◆ Assignment ◆
Every line below that contains the word "uniaxial" must be copied.

◆ Data records ◆
DFT results

m-HfO2, Ir(i) defect, spin magnetic moments of 0 and 1 μB in charge states +3 and +2, respectively by DFT-r2SCAN (remark: a lower electronic state was found; the host also self-traps holes; such energies were too low in their lab check) -> vertical absorption energy for exciting a valence band electron to the defect at charge +3 3.50 eV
Computed values

We ran r2SCAN-D4//PBE0-D3(BJ) on the gas-phase reaction Zn(C2H5)F → ZnHF + C2H4 (remark: the same calculation in ωB97M-V missed its lab check on main-group barriers) and found that its activation enthalpy at 298 K (one step) is 215.9 kJ/mol. When the gas-phase reaction Al(CH3O)(CH3)2 → AlH(CH3)2 + HCHO is calculated with optB88-vdW//PBE0-D3(BJ) (remark: the same calculation in ωB97M-V missed its lab check on main-group barriers; the saddle lies below the separated products), the activation enthalpy at 298 K (one step) is 173.4 kJ/mol.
willemite-II Si3N4, +2.4% [001] uniaxial strain
functional: DFT (PBEsol)
remark: doubtful
direction-averaged hole mass m_h (harmonic mean): 1.302 mₑ

TeMoO6 in P4/mbm, at 5 GPa
functional: GLLB-SC
remark: doubtful
direction-averaged hole mass m_h (harmonic mean): 2.047 mₑ

K2CaTiO4 in Pmm2, No. 25
functional: DFT (PBEsol)
remark: doubtful: the gap is so narrow that the bands may be inverted
direction-averaged hole mass m_h (harmonic mean): 1.906 mₑ

Tl2CdSnTe4 in I-42m, No. 121, uniaxial strain ∥ [110]: +1.5%, transverse dimensions constant
functional: DFT-LDA
direction-averaged hole mass m_h (harmonic mean): 0.471 mₑ

RbNaBeF4 in P63, No. 173, in the unit cell of KNaBeF4
functional: r2SCAN meta-GGA
remark: doubtful
direction-averaged hole mass m_h (harmonic mean): 6.054 mₑ

AgNO2 in Imm2, No. 44
functional: rev-vdW-DF2
direction-averaged hole mass m_h (harmonic mean): 1.626 mₑ

Ga4Ge in R-3m, No. 166
functional: r2SCAN meta-GGA
remark: doubtful: the gap is so narrow that the bands may be inverted
direction-averaged hole mass m_h (harmonic mean): 0.278 mₑ

PbFe2ZrO6 in R3, No. 146
functional: DFT (PBE)
remark: doubtful
direction-averaged hole mass m_h (harmonic mean): 1.818 mₑ

BiBr3 in P6322, No. 182, (0001) in-plane biaxial strain of -3%
functional: GLLB-SC
direction-averaged hole mass m_h (harmonic mean): 1.546 mₑ

K3Sb in P63/mmc, at 1 GPa
functional: vdW-DF2
remark: doubtful
direction-averaged hole mass m_h (harmonic mean): 1.122 mₑ

ordered GaTe0.25Se0.5S0.25 in P3m1, No. 156
functional: PBE+D3
direction-averaged hole mass m_h (harmonic mean): 0.558 mₑ

chalcopyrite BeSiN2, -1.6% [001] uniaxial strain
functional: mBJ
direction-averaged hole mass m_h (harmonic mean): 0.814 mₑ

Si2GeO6 in C2, No. 5, uniaxial strain ∥ [010]: +1%, transverse dimensions constant
functional: optB88-vdW
remark: doubtful
direction-averaged hole mass m_h (harmonic mean): 3.572 mₑ

Ge2Y2Te5 in P-3m1
functional: DFT-LDA
direction-averaged hole mass m_h (harmonic mean): 0.394 mₑ

Sb2Se3 in Pnma, No. 62, +1% [010] uniaxial strain
functional: DFT-LDA
direction-averaged hole mass m_h (harmonic mean): 0.375 mₑ

8H-SiC, (0001) in-plane biaxial strain of -0.75%
functional: PBE+D3(BJ)
direction-averaged hole mass m_h (harmonic mean): 0.735 mₑ
lab value: unstrained SiC (alpha, wurtzite, P63mc): hole mass 1 m_e (300 K)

◆ Written answer ◆
willemite-II Si3N4, +2.4% [001] uniaxial strain
Tl2CdSnTe4 in I-42m, No. 121, uniaxial strain ∥ [110]: +1.5%, transverse dimensions constant
chalcopyrite BeSiN2, -1.6% [001] uniaxial strain
Si2GeO6 in C2, No. 5, uniaxial strain ∥ [010]: +1%, transverse dimensions constant
Sb2Se3 in Pnma, No. 62, +1% [010] uniaxial strain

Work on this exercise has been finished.